● Assignment
The lines to find are those in the entries that hold the word "structures"; copy every one of them.

● Exercise material
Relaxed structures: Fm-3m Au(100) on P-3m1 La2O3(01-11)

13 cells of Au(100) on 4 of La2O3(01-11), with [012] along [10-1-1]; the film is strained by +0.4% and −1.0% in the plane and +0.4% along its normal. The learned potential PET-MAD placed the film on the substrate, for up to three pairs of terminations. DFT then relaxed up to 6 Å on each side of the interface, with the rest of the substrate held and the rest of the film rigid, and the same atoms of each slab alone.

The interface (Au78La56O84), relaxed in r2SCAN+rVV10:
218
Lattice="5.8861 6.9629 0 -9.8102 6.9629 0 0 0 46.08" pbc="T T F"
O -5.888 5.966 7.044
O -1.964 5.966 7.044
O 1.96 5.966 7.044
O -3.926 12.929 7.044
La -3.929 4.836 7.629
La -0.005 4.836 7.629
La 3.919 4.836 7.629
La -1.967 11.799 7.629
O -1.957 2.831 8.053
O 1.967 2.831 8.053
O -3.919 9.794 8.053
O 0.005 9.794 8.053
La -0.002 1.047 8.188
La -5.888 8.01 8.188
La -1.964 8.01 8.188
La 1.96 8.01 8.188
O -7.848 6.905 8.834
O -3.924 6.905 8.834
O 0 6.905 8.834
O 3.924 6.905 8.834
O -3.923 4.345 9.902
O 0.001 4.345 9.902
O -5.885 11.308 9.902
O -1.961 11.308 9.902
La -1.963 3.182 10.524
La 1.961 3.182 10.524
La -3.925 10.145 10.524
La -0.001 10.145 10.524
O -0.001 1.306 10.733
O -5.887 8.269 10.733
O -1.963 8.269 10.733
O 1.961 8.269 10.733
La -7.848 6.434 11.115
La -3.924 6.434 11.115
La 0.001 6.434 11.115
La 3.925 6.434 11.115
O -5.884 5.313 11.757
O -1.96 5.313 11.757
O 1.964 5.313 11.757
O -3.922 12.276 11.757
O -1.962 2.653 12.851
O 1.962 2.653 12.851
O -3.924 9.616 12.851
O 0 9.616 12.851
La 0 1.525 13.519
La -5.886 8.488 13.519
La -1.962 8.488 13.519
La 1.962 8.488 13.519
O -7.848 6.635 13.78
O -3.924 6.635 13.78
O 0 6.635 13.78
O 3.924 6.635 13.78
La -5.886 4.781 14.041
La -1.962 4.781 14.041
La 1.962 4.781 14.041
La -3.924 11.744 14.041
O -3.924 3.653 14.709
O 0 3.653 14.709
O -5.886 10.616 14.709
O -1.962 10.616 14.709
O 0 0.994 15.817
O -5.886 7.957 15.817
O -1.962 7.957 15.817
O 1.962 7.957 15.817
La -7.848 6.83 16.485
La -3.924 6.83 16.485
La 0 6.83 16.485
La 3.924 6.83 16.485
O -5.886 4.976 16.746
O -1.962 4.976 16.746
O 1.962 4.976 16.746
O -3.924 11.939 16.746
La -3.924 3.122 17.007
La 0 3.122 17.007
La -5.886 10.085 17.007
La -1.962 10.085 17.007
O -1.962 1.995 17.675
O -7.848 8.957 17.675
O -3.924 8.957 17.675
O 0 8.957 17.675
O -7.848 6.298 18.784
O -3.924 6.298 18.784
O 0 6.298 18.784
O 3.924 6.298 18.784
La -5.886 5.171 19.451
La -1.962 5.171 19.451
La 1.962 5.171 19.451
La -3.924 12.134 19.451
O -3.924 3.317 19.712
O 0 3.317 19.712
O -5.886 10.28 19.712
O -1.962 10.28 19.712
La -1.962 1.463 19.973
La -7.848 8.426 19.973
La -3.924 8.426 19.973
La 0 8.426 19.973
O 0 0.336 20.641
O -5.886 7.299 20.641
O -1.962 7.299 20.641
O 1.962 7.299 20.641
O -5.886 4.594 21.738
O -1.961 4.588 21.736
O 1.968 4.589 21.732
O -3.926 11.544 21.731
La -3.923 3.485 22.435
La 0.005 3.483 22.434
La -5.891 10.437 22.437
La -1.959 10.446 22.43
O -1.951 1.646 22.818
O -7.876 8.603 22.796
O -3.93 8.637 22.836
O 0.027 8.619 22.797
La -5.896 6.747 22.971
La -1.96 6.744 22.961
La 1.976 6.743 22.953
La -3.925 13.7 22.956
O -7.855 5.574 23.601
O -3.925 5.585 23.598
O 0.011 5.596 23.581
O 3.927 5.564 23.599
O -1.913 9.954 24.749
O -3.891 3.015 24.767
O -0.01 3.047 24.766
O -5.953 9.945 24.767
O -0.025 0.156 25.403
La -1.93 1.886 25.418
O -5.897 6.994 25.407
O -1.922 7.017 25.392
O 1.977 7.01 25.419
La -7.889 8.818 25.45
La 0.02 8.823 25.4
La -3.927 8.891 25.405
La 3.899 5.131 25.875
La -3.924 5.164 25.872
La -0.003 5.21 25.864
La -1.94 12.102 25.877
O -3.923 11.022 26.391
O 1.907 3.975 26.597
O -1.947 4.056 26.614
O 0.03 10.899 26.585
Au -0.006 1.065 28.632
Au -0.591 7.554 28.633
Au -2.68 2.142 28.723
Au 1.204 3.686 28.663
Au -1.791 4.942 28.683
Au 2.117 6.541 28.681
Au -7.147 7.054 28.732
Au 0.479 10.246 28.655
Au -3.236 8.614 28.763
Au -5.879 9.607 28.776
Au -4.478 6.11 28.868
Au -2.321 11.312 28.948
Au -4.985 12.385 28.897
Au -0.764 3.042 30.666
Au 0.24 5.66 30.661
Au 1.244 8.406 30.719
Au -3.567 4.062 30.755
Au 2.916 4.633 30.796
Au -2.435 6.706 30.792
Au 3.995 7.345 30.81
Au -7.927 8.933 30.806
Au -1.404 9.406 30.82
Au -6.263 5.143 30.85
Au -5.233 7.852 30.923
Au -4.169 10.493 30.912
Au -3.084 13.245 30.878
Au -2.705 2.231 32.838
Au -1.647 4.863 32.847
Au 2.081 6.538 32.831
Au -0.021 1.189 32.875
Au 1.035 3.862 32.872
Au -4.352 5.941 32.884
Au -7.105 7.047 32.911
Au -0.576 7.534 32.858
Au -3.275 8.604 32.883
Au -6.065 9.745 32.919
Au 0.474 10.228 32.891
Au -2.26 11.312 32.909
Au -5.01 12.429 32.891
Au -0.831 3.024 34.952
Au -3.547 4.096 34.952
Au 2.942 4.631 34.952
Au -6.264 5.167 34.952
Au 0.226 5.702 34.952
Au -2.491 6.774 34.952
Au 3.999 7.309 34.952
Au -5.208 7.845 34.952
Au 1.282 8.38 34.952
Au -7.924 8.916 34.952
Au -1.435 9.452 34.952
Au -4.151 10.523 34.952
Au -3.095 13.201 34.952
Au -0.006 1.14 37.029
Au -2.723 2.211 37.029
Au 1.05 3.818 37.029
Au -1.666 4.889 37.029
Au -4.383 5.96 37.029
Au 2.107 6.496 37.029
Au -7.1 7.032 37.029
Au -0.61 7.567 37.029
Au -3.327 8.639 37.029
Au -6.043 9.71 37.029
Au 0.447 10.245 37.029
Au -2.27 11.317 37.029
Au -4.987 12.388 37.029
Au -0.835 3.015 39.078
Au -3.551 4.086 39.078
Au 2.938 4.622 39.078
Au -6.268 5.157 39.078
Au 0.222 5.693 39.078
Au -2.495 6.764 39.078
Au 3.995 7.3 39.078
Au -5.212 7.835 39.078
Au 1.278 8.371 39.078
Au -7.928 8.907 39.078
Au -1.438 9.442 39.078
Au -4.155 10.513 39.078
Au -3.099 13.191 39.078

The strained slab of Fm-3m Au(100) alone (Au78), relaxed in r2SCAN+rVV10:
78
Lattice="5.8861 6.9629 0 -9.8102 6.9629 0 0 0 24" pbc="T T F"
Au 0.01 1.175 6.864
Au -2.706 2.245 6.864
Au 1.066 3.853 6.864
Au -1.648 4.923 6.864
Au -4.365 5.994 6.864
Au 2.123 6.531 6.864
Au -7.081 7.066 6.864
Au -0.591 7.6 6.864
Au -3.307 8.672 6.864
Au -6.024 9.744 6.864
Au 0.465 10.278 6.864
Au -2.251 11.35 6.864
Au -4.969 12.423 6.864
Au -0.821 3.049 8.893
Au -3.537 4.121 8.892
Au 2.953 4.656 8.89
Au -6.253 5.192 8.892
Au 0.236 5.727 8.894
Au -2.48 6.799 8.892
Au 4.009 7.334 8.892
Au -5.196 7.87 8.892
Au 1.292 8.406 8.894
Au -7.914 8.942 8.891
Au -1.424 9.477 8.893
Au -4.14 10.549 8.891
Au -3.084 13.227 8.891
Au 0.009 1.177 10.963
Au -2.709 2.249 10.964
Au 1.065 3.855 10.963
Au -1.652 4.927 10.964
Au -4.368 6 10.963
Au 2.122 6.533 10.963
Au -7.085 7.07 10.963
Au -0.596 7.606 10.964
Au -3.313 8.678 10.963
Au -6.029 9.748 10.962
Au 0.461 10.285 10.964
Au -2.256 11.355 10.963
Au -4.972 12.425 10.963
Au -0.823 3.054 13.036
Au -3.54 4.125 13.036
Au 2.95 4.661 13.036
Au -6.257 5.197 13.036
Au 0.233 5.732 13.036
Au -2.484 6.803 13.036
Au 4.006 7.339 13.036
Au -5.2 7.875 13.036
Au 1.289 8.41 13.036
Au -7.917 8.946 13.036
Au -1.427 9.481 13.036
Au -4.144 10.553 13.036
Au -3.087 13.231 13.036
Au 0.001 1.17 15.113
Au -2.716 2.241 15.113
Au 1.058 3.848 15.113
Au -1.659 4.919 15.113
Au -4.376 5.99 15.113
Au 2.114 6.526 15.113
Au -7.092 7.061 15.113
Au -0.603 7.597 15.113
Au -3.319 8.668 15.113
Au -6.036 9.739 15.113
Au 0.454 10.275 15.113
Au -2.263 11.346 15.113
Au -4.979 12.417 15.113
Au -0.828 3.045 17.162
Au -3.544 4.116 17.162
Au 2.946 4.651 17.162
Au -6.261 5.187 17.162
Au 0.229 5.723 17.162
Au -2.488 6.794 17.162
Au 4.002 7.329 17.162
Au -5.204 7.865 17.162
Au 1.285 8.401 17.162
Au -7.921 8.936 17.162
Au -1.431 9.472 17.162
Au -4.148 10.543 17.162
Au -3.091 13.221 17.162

* * *

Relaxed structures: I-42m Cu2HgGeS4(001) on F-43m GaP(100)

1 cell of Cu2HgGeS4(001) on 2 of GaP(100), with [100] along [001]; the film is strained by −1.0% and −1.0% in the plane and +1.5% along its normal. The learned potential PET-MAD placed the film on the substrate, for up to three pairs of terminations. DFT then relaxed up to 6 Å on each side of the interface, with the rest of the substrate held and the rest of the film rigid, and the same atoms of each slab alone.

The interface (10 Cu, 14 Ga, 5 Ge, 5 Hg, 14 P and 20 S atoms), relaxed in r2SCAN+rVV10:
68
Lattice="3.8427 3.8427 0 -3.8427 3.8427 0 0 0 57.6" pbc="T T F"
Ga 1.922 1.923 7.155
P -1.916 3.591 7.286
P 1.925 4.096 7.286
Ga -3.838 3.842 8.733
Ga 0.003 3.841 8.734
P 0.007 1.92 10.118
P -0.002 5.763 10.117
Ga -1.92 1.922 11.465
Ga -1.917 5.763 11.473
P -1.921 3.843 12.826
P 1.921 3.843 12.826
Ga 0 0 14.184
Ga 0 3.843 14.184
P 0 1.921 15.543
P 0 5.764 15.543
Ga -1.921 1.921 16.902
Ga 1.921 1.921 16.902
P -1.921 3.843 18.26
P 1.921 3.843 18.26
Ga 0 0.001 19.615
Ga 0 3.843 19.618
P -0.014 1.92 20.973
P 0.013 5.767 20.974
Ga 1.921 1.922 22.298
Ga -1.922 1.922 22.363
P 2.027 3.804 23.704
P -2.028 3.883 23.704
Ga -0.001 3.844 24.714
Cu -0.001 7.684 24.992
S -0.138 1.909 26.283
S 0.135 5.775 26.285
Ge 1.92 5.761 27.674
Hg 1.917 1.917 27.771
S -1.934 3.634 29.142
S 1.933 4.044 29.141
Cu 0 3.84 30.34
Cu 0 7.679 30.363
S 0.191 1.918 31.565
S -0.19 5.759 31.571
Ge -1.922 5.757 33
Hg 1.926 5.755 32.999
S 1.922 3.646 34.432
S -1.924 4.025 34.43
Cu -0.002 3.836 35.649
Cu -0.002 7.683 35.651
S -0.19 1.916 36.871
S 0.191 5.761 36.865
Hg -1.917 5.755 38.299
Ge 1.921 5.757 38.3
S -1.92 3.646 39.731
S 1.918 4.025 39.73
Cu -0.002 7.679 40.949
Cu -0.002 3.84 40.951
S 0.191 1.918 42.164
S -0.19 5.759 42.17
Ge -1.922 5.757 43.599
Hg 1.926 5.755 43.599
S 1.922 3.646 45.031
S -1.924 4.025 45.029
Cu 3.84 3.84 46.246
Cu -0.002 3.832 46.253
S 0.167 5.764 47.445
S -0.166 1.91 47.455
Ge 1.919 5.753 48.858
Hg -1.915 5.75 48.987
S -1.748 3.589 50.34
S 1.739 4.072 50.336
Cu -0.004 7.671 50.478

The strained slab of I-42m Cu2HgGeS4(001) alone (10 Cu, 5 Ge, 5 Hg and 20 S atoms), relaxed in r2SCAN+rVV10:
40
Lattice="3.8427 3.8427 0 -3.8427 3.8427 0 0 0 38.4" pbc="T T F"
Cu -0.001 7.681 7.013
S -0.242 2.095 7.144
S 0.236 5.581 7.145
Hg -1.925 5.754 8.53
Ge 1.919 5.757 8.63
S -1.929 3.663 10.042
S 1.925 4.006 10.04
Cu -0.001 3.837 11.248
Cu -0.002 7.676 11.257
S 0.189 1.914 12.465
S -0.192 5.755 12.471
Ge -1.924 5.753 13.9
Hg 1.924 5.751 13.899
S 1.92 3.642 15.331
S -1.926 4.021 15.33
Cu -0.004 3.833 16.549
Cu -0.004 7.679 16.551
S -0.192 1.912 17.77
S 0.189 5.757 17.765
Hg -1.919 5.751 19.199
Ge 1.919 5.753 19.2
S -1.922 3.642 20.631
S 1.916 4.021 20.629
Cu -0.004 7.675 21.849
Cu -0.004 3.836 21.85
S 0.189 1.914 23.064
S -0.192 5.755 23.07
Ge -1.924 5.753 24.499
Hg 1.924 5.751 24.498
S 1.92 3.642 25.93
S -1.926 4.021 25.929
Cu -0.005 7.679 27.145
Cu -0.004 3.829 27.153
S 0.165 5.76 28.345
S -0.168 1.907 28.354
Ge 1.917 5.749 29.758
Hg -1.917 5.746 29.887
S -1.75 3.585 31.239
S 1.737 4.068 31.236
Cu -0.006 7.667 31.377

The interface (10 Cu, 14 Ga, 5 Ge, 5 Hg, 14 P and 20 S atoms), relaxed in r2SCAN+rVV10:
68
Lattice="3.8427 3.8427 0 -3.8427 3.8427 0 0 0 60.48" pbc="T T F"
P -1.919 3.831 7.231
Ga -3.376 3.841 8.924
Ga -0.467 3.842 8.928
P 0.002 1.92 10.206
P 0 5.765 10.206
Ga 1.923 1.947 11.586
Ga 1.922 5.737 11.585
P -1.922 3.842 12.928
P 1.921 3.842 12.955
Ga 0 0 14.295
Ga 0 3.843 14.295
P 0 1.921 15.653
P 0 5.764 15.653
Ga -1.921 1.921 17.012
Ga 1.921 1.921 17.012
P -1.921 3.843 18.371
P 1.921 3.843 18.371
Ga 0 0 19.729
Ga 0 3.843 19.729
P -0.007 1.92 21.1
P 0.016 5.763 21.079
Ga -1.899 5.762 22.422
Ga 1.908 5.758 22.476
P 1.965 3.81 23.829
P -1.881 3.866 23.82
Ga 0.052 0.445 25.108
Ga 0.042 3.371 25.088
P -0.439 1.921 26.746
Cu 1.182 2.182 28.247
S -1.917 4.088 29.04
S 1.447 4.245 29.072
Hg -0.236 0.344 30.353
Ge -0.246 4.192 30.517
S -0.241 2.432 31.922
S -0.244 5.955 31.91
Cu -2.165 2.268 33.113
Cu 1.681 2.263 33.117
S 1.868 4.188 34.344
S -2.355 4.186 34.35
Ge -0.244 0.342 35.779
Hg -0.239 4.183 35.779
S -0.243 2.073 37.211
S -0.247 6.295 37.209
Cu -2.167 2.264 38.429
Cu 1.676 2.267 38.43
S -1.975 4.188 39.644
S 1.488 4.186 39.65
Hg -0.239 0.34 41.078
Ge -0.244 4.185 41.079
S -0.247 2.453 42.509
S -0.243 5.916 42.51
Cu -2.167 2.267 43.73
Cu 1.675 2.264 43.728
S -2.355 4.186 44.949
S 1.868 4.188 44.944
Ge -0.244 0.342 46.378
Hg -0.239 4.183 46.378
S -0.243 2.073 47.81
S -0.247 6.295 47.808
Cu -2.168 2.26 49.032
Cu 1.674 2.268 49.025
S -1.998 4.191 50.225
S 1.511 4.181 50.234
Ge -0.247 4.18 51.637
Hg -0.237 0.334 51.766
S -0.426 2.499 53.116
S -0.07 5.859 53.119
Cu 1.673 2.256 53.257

...

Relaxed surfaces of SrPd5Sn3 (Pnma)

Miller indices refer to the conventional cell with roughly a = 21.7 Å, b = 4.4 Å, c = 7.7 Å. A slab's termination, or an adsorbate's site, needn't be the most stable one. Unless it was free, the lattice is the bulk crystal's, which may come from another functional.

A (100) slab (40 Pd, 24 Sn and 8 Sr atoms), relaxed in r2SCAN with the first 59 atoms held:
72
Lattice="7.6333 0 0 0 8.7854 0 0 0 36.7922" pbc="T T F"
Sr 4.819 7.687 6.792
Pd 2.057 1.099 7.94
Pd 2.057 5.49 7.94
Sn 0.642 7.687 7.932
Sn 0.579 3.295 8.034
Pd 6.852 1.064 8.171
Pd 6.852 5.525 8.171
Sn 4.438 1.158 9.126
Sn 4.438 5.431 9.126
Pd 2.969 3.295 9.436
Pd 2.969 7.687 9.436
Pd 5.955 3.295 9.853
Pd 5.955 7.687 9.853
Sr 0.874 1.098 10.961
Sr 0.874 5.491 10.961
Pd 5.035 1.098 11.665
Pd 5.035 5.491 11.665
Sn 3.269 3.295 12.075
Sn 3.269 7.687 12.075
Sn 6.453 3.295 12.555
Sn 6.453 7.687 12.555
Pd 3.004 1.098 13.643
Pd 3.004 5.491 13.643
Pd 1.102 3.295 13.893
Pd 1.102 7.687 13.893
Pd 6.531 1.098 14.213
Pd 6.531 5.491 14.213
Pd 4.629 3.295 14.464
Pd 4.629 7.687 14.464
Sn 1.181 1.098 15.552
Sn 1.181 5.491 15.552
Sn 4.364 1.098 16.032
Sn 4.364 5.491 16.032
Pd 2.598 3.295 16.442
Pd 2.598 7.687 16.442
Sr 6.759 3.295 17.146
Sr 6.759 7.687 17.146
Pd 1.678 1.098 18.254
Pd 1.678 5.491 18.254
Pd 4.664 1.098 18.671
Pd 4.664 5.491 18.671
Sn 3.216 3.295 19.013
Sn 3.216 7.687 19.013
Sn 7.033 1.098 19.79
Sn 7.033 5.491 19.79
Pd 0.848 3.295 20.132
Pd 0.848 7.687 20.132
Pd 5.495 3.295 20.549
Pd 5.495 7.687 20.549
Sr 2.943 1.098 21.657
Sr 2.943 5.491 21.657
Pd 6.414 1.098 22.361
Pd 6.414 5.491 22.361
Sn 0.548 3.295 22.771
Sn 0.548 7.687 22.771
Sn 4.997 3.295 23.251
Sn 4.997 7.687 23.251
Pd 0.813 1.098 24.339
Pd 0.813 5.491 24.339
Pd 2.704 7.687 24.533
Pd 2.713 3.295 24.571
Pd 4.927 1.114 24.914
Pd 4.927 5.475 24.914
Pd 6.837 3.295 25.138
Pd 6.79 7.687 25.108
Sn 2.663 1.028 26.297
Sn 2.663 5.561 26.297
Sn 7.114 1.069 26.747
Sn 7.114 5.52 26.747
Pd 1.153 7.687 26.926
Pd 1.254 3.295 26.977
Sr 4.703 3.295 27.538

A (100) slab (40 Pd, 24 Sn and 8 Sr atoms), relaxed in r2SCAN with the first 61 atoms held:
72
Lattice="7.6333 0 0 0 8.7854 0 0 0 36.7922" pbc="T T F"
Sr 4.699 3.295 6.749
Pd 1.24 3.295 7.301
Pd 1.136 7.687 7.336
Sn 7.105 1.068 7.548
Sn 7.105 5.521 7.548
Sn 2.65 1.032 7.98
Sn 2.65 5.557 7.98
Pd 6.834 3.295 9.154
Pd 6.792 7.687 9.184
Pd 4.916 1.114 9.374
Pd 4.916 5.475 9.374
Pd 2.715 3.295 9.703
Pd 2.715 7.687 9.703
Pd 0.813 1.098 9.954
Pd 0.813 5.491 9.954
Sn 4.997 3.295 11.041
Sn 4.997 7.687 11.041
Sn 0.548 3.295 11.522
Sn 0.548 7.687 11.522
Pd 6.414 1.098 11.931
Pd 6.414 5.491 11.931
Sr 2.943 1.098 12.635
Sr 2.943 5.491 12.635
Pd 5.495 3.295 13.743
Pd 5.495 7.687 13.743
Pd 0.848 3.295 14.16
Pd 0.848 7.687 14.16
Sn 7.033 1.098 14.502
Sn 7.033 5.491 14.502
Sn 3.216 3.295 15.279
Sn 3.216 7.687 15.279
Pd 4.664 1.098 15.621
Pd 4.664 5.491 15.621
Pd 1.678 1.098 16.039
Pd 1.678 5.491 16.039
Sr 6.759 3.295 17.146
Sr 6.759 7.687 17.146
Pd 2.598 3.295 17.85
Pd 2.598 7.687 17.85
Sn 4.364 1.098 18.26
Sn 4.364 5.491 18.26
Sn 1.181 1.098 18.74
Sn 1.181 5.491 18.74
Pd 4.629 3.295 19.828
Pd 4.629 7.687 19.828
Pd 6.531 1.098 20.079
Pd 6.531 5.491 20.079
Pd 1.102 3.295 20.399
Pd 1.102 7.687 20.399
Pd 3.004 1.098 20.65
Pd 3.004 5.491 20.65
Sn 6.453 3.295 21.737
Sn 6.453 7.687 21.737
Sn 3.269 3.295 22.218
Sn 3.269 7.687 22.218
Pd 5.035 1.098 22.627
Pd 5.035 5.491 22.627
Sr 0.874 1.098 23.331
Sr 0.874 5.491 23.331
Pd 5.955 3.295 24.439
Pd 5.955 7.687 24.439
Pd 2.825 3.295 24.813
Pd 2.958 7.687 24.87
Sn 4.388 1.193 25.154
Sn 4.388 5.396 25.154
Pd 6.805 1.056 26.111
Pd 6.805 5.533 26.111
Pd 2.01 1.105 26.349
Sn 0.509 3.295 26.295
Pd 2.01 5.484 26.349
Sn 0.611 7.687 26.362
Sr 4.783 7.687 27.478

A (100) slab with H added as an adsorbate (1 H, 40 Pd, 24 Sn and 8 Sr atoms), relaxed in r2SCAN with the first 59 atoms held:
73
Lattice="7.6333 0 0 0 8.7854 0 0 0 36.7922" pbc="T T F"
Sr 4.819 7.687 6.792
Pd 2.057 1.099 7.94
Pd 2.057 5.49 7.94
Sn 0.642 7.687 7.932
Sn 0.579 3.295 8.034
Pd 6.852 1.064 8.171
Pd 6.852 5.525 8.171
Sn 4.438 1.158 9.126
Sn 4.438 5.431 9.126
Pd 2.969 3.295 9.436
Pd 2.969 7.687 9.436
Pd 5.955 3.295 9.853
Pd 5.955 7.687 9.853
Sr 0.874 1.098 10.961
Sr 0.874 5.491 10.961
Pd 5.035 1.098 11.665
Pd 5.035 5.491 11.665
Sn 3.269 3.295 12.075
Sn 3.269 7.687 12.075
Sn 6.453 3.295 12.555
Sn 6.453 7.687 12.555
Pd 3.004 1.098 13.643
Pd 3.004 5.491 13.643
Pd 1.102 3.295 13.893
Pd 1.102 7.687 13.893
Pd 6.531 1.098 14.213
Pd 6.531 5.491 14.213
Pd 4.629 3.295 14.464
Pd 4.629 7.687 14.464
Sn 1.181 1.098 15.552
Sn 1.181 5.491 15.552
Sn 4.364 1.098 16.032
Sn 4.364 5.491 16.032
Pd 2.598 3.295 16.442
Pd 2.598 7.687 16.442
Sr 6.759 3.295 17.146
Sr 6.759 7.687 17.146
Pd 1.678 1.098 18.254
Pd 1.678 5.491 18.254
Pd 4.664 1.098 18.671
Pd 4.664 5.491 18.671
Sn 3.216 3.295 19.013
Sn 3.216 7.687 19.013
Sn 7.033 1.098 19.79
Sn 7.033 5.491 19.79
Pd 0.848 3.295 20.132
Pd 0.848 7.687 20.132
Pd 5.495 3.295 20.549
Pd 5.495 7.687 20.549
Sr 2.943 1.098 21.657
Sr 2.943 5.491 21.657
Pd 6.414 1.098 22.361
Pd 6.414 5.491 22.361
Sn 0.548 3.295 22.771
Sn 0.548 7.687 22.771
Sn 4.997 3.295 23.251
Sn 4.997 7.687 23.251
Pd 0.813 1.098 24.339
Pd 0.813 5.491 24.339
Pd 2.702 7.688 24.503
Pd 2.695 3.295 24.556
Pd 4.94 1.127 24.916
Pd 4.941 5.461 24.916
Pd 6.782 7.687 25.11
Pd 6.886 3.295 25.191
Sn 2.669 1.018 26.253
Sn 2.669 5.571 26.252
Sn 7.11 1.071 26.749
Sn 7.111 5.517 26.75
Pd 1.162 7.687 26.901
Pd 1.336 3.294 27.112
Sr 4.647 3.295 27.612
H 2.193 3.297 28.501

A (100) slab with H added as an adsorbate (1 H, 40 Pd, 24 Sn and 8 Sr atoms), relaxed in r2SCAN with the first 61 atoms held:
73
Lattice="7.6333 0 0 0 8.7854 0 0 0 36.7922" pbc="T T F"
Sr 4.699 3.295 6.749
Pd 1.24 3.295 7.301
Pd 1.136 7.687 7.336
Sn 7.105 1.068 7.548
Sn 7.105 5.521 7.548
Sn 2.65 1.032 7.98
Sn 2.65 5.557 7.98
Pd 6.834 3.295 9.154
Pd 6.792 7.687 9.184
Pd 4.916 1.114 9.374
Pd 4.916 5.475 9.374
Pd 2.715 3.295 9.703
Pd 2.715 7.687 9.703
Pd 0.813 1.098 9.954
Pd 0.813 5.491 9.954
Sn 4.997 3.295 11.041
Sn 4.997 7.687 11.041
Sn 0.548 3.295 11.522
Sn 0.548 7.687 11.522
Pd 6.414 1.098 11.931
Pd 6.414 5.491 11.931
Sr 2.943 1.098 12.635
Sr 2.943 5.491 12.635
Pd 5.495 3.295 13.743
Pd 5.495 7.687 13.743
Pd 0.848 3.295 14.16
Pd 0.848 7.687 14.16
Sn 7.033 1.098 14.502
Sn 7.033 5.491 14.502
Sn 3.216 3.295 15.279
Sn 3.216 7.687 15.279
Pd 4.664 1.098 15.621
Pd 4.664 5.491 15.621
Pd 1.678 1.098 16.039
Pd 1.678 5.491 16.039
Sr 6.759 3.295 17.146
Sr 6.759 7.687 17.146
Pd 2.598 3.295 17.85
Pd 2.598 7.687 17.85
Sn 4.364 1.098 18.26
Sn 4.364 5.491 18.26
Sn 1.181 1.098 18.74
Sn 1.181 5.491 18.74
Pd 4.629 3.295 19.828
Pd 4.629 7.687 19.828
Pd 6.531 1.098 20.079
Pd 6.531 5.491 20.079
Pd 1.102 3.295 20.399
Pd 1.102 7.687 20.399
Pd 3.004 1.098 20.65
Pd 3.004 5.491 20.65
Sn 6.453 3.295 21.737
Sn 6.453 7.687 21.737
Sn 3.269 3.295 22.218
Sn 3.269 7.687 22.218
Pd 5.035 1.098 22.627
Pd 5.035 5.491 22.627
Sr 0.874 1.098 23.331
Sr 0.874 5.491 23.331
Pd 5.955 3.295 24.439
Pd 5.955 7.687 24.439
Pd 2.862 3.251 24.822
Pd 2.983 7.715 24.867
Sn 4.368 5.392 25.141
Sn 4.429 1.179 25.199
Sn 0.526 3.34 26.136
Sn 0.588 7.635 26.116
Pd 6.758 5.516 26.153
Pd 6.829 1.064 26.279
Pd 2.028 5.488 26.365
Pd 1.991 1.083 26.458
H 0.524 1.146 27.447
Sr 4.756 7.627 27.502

● Written response
Relaxed structures: Fm-3m Au(100) on P-3m1 La2O3(01-11)
Relaxed structures: I-42m Cu2HgGeS4(001) on F-43m GaP(100)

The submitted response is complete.